**ABOUT THIS TASK:** Repeat the entries that appear below, exactly as they are given.

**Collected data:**
ML estimates (not calculations)

ML-r2SCAN meta-GGA run on tetragonal BaGa5CoNiAu2 (space group I-42m) finished: ħω_p = 3.7 eV
ML-r2SCAN meta-GGA run on tetragonal W3Mo4 (space group I4/mmm) finished: ħω_p = 7.5 eV
ML-r2SCAN meta-GGA run on cubic Nb3Tc6Si2 (space group Im-3m) finished: ħω_p = 3.3 eV
ML-r2SCAN meta-GGA run on tetragonal Y3ScMg6 (space group I4/m) finished: ħω_p = 2.8 eV
ML-r2SCAN meta-GGA run on tetragonal URhGa5 (space group P4/mmm) finished: ħω_p = 3.3 eV
ML-r2SCAN meta-GGA run on hexagonal YIrPtAl (space group P-62m) finished: ħω_p = 4.0 eV
ML-r2SCAN meta-GGA run on Nd3Ta2N6 (space group I4/mmm) finished: r2SCAN plasma frequency = 2.9 eV
ML-r2SCAN meta-GGA run on rhombohedral Ba2Au17 (space group R-3m) finished: ħω_p = 4.1 eV
ML-r2SCAN meta-GGA run on rhombohedral Mg2Cu2Zn (space group R-3) finished: ħω_p = 6.4 eV
ML-r2SCAN meta-GGA run on orthorhombic VNbPt2 (space group Cmmm) finished: ħω_p = 4.9 eV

**EXERCISE RESPONSE:**
ML estimates (not calculations)

ML-r2SCAN meta-GGA run on tetragonal BaGa5CoNiAu2 (space group I-42m) finished: ħω_p = 3.7 eV
ML-r2SCAN meta-GGA run on tetragonal W3Mo4 (space group I4/mmm) finished: ħω_p = 7.5 eV
ML-r2SCAN meta-GGA run on cubic Nb3Tc6Si2 (space group Im-3m) finished: ħω_p = 3.3 eV
ML-r2SCAN meta-GGA run on tetragonal Y3ScMg6 (space group I4/m) finished: ħω_p = 2.8 eV
ML-r2SCAN meta-GGA run on tetragonal URhGa5 (space group P4/mmm) finished: ħω_p = 3.3 eV
ML-r2SCAN meta-GGA run on hexagonal YIrPtAl (space group P-62m) finished: ħω_p = 4.0 eV
ML-r2SCAN meta-GGA run on Nd3Ta2N6 (space group I4/mmm) finished: r2SCAN plasma frequency = 2.9 eV
ML-r2SCAN meta-GGA run on rhombohedral Ba2Au17 (space group R-3m) finished: ħω_p = 4.1 eV
ML-r2SCAN meta-GGA run on rhombohedral Mg2Cu2Zn (space group R-3) finished: ħω_p = 6.4 eV
ML-r2SCAN meta-GGA run on orthorhombic VNbPt2 (space group Cmmm) finished: ħω_p = 4.9 eV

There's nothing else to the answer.